## THE TASK
Which lines of the records below contain the word "group"? Show each one.

Start of Block

## gas-phase reaction IrH(PF3)4 → IrH(PF3)3 + PF3
a collision-limit estimate on CCSD(T)//PBE0-D3(BJ) with Lindemann falloff results
remark: not checked against measurements
upper-limit log10 k (k in s⁻¹) at 300 °C with 100 Pa of N2 as bath gas: 5.6

## gas-phase reaction SiH2(CH3)2 → SiH(CH3)2 + H
a collision-limit estimate on r²SCAN-D4//PBE0-D3(BJ) with Lindemann falloff results
remark: not checked against measurements
upper-limit log10 k (k in s⁻¹) at 300 °C with 100 Pa of N2 as bath gas: -16.8

## gas-phase reaction Al(N(CH3)2)2(acac) → Al(N(CH3)2)(acac) + N(CH3)2, acac: acetylacetonate
a collision-limit estimate on CCSD(T)//PBE0-D3(BJ) with Lindemann falloff results
remark: not checked against measurements
upper-limit log10 k (k in s⁻¹) at 300 °C with 100 Pa of N2 as bath gas: -13.2

## the gas-phase reaction SiI3N(CH3)2 → SiI2N(CH3)2 + I
a collision-limit estimate on ωB97M(2)//PBE0-D3(BJ) with Lindemann falloff results
remark: not checked against measurements
upper-limit log10 k (k in s⁻¹) at 300 °C with 100 Pa of N2 as bath gas: -9.1

## the gas-phase reaction SiH3Br → SiH2Br + H
a collision-limit estimate on CCSD(T)//PBE0-D3(BJ) with Lindemann falloff results
remark: not checked against measurements
upper-limit log10 k (k in s⁻¹) at 300 °C with 100 Pa of N2 as bath gas: -20.5

## the gas-phase reaction Sc(Me-amd)Cp2 → Sc(Me-amd)Cp + Cp, Me-amd: N,N'-dimethylacetamidinate
a collision-limit estimate on r²SCAN-D4//PBE0-D3(BJ) with Lindemann falloff results
remark: not checked against measurements
upper-limit log10 k (k in s⁻¹) at 300 °C with 100 Pa of N2 as bath gas: -14.8

## gas-phase reaction CH2CHNCH2 → CH2CNCH2 + H
a collision-limit estimate on CCSD(T)//PBE0-D3(BJ) with Lindemann falloff results
remark: not checked against measurements
upper-limit log10 k (k in s⁻¹) at 300 °C with 100 Pa of N2 as bath gas: -20.3

## gas-phase reaction ZrCpCl3 → ZrCl3 + Cp
a collision-limit estimate on ωB97M(2)//PBE0-D3(BJ) with Lindemann falloff results
remark: not checked against measurements
upper-limit log10 k (k in s⁻¹) at 300 °C with 100 Pa of N2 as bath gas: -19.5

## the gas-phase reaction AlF3 → AlF2 + F
a collision-limit estimate on CCSD(T)//PBE0-D3(BJ) with Lindemann falloff results
remark: not checked against measurements
upper-limit log10 k (k in s⁻¹) at 300 °C with 100 Pa of N2 as bath gas: -44.7

## the gas-phase reaction IrF4 → IrF3 + F
a collision-limit estimate on ωB97M-V//PBE0-D3(BJ) with Lindemann falloff results
remark: not checked against measurements
upper-limit log10 k (k in s⁻¹) at 300 °C with 100 Pa of N2 as bath gas: -17.9

## gas-phase reaction Al(iPr-amd)Cl2 → Al(CH3)Cl2 + CH3CH(CH3)NC(CH3)NCHCH3, iPr-amd: N,N'-diisopropylacetamidinate
transition-state theory on PBE0-D3(BJ) with Lindemann falloff results
remark: the same calculation in ωB97M-V missed its lab check on main-group rates; the saddle lies below the separated products; a bond opens before this saddle, over an unknown barrier
upper-limit log10 k (k in s⁻¹) at 300 °C with 100 Pa of N2 as bath gas: -10.3

## gas-phase reaction Al(EtCp)I2 → Al(EtCp)I + I
a collision-limit estimate on CCSD(T)//PBE0-D3(BJ) with Lindemann falloff results
remark: not checked against measurements
upper-limit log10 k (k in s⁻¹) at 300 °C with 100 Pa of N2 as bath gas: -11.7

## gas-phase reaction WCl6 → WCl5 + Cl
a collision-limit estimate on r²SCAN-D4//PBE0-D3(BJ) with Lindemann falloff results
remark: not checked against measurements; spin-orbit coupling is treated only roughly
upper-limit log10 k (k in s⁻¹) at 300 °C with 100 Pa of N2 as bath gas: -4.0

## gas-phase reaction WOBr3 → WBr3 + O
a collision-limit estimate on CCSD(T)//PBE0-D3(BJ) with Lindemann falloff results
remark: not checked against measurements
upper-limit log10 k (k in s⁻¹) at 300 °C with 100 Pa of N2 as bath gas: -45.2

## gas-phase reaction Al(CH3CH(CH3)O)(CH3)2 → Al(CH3CHO)(CH3)2 + CH3
a collision-limit estimate on r²SCAN-D4//PBE0-D3(BJ) with Lindemann falloff results
remark: not checked against measurements
upper-limit log10 k (k in s⁻¹) at 300 °C with 100 Pa of N2 as bath gas: -9.3

## gas-phase reaction AlH(CH3)I → AlHI + CH3
a collision-limit estimate on PBE0-D3(BJ) with Lindemann falloff results
remark: not checked against measurements
upper-limit log10 k (k in s⁻¹) at 300 °C with 100 Pa of N2 as bath gas: -12.9

## gas-phase reaction Al(CH3CH(CH3)O)Cl2 → AlCl2 + CH3CH(CH3)O
a collision-limit estimate on ωB97M(2)//PBE0-D3(BJ) with Lindemann falloff results
remark: not checked against measurements
upper-limit log10 k (k in s⁻¹) at 300 °C with 100 Pa of N2 as bath gas: -23.9

## gas-phase reaction Si(CH3)3(OC(CH3)(CHC(CH3)(O))) → Si(CH3)3(OC(CH3)(CHCO)) + CH3
a collision-limit estimate on ωB97M-V//PBE0-D3(BJ) with Lindemann falloff results
remark: not checked against measurements
upper-limit log10 k (k in s⁻¹) at 300 °C with 100 Pa of N2 as bath gas: -13.2

## the gas-phase reaction SiH3Cl → SiH2Cl + H
a collision-limit estimate on ωB97M-V//PBE0-D3(BJ) with Lindemann falloff results
remark: not checked against measurements
upper-limit log10 k (k in s⁻¹) at 300 °C with 100 Pa of N2 as bath gas: -20.9

## gas-phase reaction Si(CH3)3(N(C(CH3)(NCH3))(CH3)) → Si(CH3)3(NC(CH3)(NCH3)) + CH3
a collision-limit estimate on ωB97M-V//PBE0-D3(BJ) with Lindemann falloff results
remark: not checked against measurements; a species has a lower, rearranged form
upper-limit log10 k (k in s⁻¹) at 300 °C with 100 Pa of N2 as bath gas: -11.1

## the gas-phase reaction Al(EtCp)I2 → AlHI2 + cyclo[C(CHCH3)CHCHCHCH]
transition-state theory on ωB97M-V//PBE0-D3(BJ) with Lindemann falloff results
remark: this method missed its lab check on main-group rates; the saddle lies below the separated products; a bond opens before this saddle, over an unknown barrier
upper-limit log10 k (k in s⁻¹) at 300 °C with 100 Pa of N2 as bath gas: -5.0

## gas-phase reaction CH3C(CH2)NH2 → CH2C(CH2)NH2 + H
a collision-limit estimate on r²SCAN-D4//PBE0-D3(BJ) with Lindemann falloff results
remark: not checked against measurements
upper-limit log10 k (k in s⁻¹) at 300 °C with 100 Pa of N2 as bath gas: -15.6

## gas-phase reaction CoH(PF3)4 → Co(PF3)4 + H
a collision-limit estimate on ωB97M-V//PBE0-D3(BJ) with Lindemann falloff results
remark: not checked against measurements
upper-limit log10 k (k in s⁻¹) at 300 °C with 100 Pa of N2 as bath gas: -8.4

## gas-phase reaction Al(CH3CH(CH2)CH3)2F → Al(CH3CH(CH2)CH3)2 + F
a collision-limit estimate on PBE0-D3(BJ) with Lindemann falloff results
remark: not checked against measurements
upper-limit log10 k (k in s⁻¹) at 300 °C with 100 Pa of N2 as bath gas: -41.0

## gas-phase reaction SiBrI3 → SiI3 + Br
a collision-limit estimate on PBE0-D3(BJ) with Lindemann falloff results
remark: not checked against measurements
upper-limit log10 k (k in s⁻¹) at 300 °C with 100 Pa of N2 as bath gas: -14.4

## gas-phase reaction TiI4 → TiI3 + I
a collision-limit estimate on ωB97M-V//PBE0-D3(BJ) with Lindemann falloff results
remark: not checked against measurements; unsure, as CCSD(T) disagrees
upper-limit log10 k (k in s⁻¹) at 300 °C with 100 Pa of N2 as bath gas: -2.7

## gas-phase reaction Ti(N(CH3)2)4 → Ti(N(CH3)2)3 + N(CH3)2
a collision-limit estimate on CCSD(T)//PBE0-D3(BJ) with Lindemann falloff results
remark: not checked against measurements
upper-limit log10 k (k in s⁻¹) at 300 °C with 100 Pa of N2 as bath gas: -12.2

## the gas-phase reaction HCHO → HCO + H
a collision-limit estimate on PBE0-D3(BJ) with Lindemann falloff results
remark: not checked against measurements
upper-limit log10 k (k in s⁻¹) at 300 °C with 100 Pa of N2 as bath gas: -21.3

## gas-phase reaction CH3CHCH2 → CH2CH + CH3
a collision-limit estimate on PBE0-D3(BJ) with Lindemann falloff results
remark: not checked against measurements
upper-limit log10 k (k in s⁻¹) at 300 °C with 100 Pa of N2 as bath gas: -19.4

## gas-phase reaction CH3CHCO → CH2CHCO + H
a collision-limit estimate on ωB97M(2)//PBE0-D3(BJ) with Lindemann falloff results
remark: not checked against measurements
upper-limit log10 k (k in s⁻¹) at 300 °C with 100 Pa of N2 as bath gas: -17.7

## gas-phase reaction MoOCl3 → MoCl3 + O
a collision-limit estimate on ωB97M-V//PBE0-D3(BJ) with Lindemann falloff results
remark: not checked against measurements
upper-limit log10 k (k in s⁻¹) at 300 °C with 100 Pa of N2 as bath gas: -34.8

## the gas-phase reaction Ru(dmpd)2 → Ru(CH3C(CH2)CHC(CH2)CH2) + Hdmpd, Hdmpd: 2,4-dimethyl-1,3-pentadiene, dmpd: 2,4-dimethylpentadienyl
transition-state theory on ωB97M-V//PBE0-D3(BJ) with Lindemann falloff results
remark: this method missed its lab check on main-group rates; the saddle lies below the separated products
upper-limit log10 k (k in s⁻¹) at 300 °C with 100 Pa of N2 as bath gas: -14.0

End of Block

## OUTPUT OF THE EXERCISE
remark: the same calculation in ωB97M-V missed its lab check on main-group rates; the saddle lies below the separated products; a bond opens before this saddle, over an unknown barrier
remark: this method missed its lab check on main-group rates; the saddle lies below the separated products; a bond opens before this saddle, over an unknown barrier
remark: this method missed its lab check on main-group rates; the saddle lies below the separated products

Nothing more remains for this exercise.